Problem
Take the entries below and print only the lines from the one with "O 1.014 7.406 9.346" through the one with "O 5.678 3.023 14.616", exactly as they stand, both ends included.

(Data excerpts)
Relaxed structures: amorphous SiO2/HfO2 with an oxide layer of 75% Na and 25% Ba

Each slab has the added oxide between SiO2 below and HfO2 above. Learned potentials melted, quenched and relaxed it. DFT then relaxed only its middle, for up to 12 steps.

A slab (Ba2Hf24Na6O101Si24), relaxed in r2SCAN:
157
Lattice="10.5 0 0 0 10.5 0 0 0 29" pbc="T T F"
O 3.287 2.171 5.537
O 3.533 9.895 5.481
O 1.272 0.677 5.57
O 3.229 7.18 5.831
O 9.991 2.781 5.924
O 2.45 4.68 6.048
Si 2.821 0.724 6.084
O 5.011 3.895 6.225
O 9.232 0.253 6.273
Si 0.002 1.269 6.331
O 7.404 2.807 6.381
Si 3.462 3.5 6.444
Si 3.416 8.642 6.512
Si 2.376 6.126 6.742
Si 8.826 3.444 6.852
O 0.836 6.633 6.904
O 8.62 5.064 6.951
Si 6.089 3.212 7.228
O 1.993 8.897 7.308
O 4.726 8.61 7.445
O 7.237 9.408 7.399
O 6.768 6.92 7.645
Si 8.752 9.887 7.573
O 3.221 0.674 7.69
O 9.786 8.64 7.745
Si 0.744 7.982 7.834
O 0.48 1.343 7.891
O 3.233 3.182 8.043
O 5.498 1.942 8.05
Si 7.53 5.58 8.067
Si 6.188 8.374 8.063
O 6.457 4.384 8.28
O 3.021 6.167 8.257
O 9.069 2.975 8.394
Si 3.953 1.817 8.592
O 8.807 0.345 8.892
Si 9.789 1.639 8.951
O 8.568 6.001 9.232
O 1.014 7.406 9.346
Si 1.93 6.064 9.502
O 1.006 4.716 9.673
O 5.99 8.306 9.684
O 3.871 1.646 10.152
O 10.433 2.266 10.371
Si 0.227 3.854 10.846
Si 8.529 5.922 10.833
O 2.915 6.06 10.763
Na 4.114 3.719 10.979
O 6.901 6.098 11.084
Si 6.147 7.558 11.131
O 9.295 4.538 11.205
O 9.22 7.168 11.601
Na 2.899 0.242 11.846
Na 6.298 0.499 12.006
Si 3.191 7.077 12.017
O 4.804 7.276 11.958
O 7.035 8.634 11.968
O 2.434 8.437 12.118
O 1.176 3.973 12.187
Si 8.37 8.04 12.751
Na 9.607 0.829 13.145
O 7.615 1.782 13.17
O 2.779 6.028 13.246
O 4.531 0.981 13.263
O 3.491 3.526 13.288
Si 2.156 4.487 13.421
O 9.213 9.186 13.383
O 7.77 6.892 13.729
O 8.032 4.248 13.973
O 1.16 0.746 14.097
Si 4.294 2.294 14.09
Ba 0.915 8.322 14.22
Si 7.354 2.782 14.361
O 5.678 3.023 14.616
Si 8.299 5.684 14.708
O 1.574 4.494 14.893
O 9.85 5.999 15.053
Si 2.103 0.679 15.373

Answer to the exercise
O 1.014 7.406 9.346
Si 1.93 6.064 9.502
O 1.006 4.716 9.673
O 5.99 8.306 9.684
O 3.871 1.646 10.152
O 10.433 2.266 10.371
Si 0.227 3.854 10.846
Si 8.529 5.922 10.833
O 2.915 6.06 10.763
Na 4.114 3.719 10.979
O 6.901 6.098 11.084
Si 6.147 7.558 11.131
O 9.295 4.538 11.205
O 9.22 7.168 11.601
Na 2.899 0.242 11.846
Na 6.298 0.499 12.006
Si 3.191 7.077 12.017
O 4.804 7.276 11.958
O 7.035 8.634 11.968
O 2.434 8.437 12.118
O 1.176 3.973 12.187
Si 8.37 8.04 12.751
Na 9.607 0.829 13.145
O 7.615 1.782 13.17
O 2.779 6.028 13.246
O 4.531 0.981 13.263
O 3.491 3.526 13.288
Si 2.156 4.487 13.421
O 9.213 9.186 13.383
O 7.77 6.892 13.729
O 8.032 4.248 13.973
O 1.16 0.746 14.097
Si 4.294 2.294 14.09
Ba 0.915 8.322 14.22
Si 7.354 2.782 14.361
O 5.678 3.023 14.616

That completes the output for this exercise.